- _Instructions to follow_
The records should be restated exactly from their first line through the line with "work 2.2 J m-2" in it.

- _Information provided_
Estimates for ideal, clean interfaces

* TaB2(10-12) on YPO4(110): estimated r2SCAN+rVV10 (remark: this method failed a lab check: work of separation) separation work 1.1 J m-2
* Pmmn CuTe(001) on Cmcm YSi(001): estimated r2SCAN+rVV10 separation work 0.94 J m-2
* P63mc CdS(10-10) on I41/a HfGeO4(112): estimated r2SCAN+rVV10 separation work 0.57 J m-2
* Ru5Si3(110) on Ga2Te5(101): estimated r2SCAN+rVV10 (remark: this method failed a lab check: work of separation) separation work 2.2 J m-2
* V(110) coating on N-terminated ε-Fe2N-type Ta2N(−12−11): estimated r2SCAN+rVV10 (remark: this method has passed no lab check, and failed one on pairs that react) ideal work of separation (W_sep) 4.73 J m-2
* Ti5Al2C3(0001) on MoSi2(001): estimated r2SCAN+rVV10 separation work 4.39 J m-2
* I4/mmm TiGa3(001) on Pnma HfSi(210): estimated r2SCAN+rVV10 separation work 3.03 J m-2
* LaBi(100) on trigonal La2O3(0001): estimated r2SCAN+rVV10 (remark: this method failed a lab check: work of separation) separation work 0.96 J m-2
* Ti(0001) on InTe(100): estimated r2SCAN+rVV10 separation work 2.41 J m-2
* ZrSi(010) on BaSe(100): estimated r2SCAN+rVV10 (remark: this method failed a lab check: work of separation) separation work 0.52 J m-2
* YSb(100) on Y5Ge3(10-10): estimated r2SCAN+rVV10 separation work 1.51 J m-2
* SrMg(100) on Al(110): estimated r2SCAN+rVV10 separation work 1.91 J m-2
* WB(112) on HoTe(100): estimated r2SCAN+rVV10 separation work 2.16 J m-2
* NiS(02-21) on Co2FeGa(100): estimated r2SCAN+rVV10 separation work 2.77 J m-2
* V2AlC(0001) on V3B2(100): estimated r2SCAN+rVV10 separation work 5.29 J m-2
* Pmmn Cu3Al(021) on Fm-3m Co2MnGa(100): estimated r2SCAN+rVV10 separation work 3.67 J m-2
* KBr(100) on BaO2(001): estimated r2SCAN+rVV10 separation work 0.32 J m-2
* NbGa3(112) on AlPO4(10-10): estimated r2SCAN+rVV10 (remark: this method failed a lab check: work of separation) separation work 0.61 J m-2
* YbHg(110) on HoNiSb(110): estimated r2SCAN+rVV10 (remark: this method failed a lab check: work of separation) separation work 1.89 J m-2
* I-42d CdSnAs2(100) on I-42d AgGaSe2(101): estimated r2SCAN+rVV10 separation work 0.68 J m-2
* Ga(010) coating on GeO2(101) (rutile type): estimated r2SCAN+rVV10 (remark: this method failed a lab check: a work of adhesion's change between two substrates) ideal work of separation (W_sep) 1.74 J m-2
* Co2Al9(101) on In(101): estimated r2SCAN+rVV10 separation work 1.97 J m-2
* HgPo(110) on NaCl(110): estimated r2SCAN+rVV10 (remark: this method failed a lab check: work of separation) separation work 0.24 J m-2
* PtTe2(0001) on BaHI(001): estimated r2SCAN+rVV10 (remark: this method failed a lab check: work of separation) separation work 0.2 J m-2
* YPt3(110) on BiO2(100): estimated r2SCAN+rVV10 (remark: this method failed a lab check: work of separation) separation work 3.21 J m-2
* I41md TaAs(103) on P6/mmm FeSn(20-21): estimated r2SCAN+rVV10 separation work 1.75 J m-2
* RbN3(001) on AgI(100): estimated r2SCAN+rVV10 separation work 0.64 J m-2
* Nb5N6(0001) on CoGa3(111): estimated r2SCAN+rVV10 separation work 2.46 J m-2
* C2/c YNbO4(22-1) on R-3 BiI3(0001): estimated r2SCAN+rVV10 separation work 0.32 J m-2
* Ni3Ge(111) on MgAu(111): estimated r2SCAN+rVV10 separation work 2.44 J m-2
* AuI(001) on RuSi(100): estimated r2SCAN+rVV10 separation work 0.78 J m-2
* P63/mmc Zr(10-10) on Pm-3m RuAl(100): estimated r2SCAN+rVV10 separation work 5.82 J m-2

- _Result of this task_
Estimates for ideal, clean interfaces

* TaB2(10-12) on YPO4(110): estimated r2SCAN+rVV10 (remark: this method failed a lab check: work of separation) separation work 1.1 J m-2
* Pmmn CuTe(001) on Cmcm YSi(001): estimated r2SCAN+rVV10 separation work 0.94 J m-2
* P63mc CdS(10-10) on I41/a HfGeO4(112): estimated r2SCAN+rVV10 separation work 0.57 J m-2
* Ru5Si3(110) on Ga2Te5(101): estimated r2SCAN+rVV10 (remark: this method failed a lab check: work of separation) separation work 2.2 J m-2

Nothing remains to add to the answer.